-- What the task asks --
Set down exactly the lines below, from the one containing "the reaction Ru(tmm)*" through the final line, and include no others.

-- Data excerpt --
Simulation summary

the reaction Ru(tmm)* → Ru(CH2C(CH)CH2)* + H* on Ru(0001) precovered with 11.8 O per nm² (1.02 nm² cell, tmm: trimethylenemethane) was studied in optB88-vdW//rev-vdW-DF2 (remark: the same calculation in rev-vdW-DF2 missed its lab check on clean surfaces' barriers; the layer rearranges into a higher form than its reference, and a lower one may exist; it binds differently on the clean surface), where its energy of the transition state less that on the clean surface, both relative to the gas equals 2.41 eV.
Within rev-vdW-DF2, the reaction N2H4* → 2 NH2* on Mo(110) precovered with 1.1 PhEt per nm² (1.75 nm² cell, PhEt: ethylbenzene) (remark: this method missed its lab check on clean surfaces' barriers; the clean surface's cell may differ in width) is found to have an energy of the transition state less that on the clean surface, both relative to the gas of 0.20 eV.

-- Reply --
the reaction Ru(tmm)* → Ru(CH2C(CH)CH2)* + H* on Ru(0001) precovered with 11.8 O per nm² (1.02 nm² cell, tmm: trimethylenemethane) was studied in optB88-vdW//rev-vdW-DF2 (remark: the same calculation in rev-vdW-DF2 missed its lab check on clean surfaces' barriers; the layer rearranges into a higher form than its reference, and a lower one may exist; it binds differently on the clean surface), where its energy of the transition state less that on the clean surface, both relative to the gas equals 2.41 eV.
Within rev-vdW-DF2, the reaction N2H4* → 2 NH2* on Mo(110) precovered with 1.1 PhEt per nm² (1.75 nm² cell, PhEt: ethylbenzene) (remark: this method missed its lab check on clean surfaces' barriers; the clean surface's cell may differ in width) is found to have an energy of the transition state less that on the clean surface, both relative to the gas of 0.20 eV.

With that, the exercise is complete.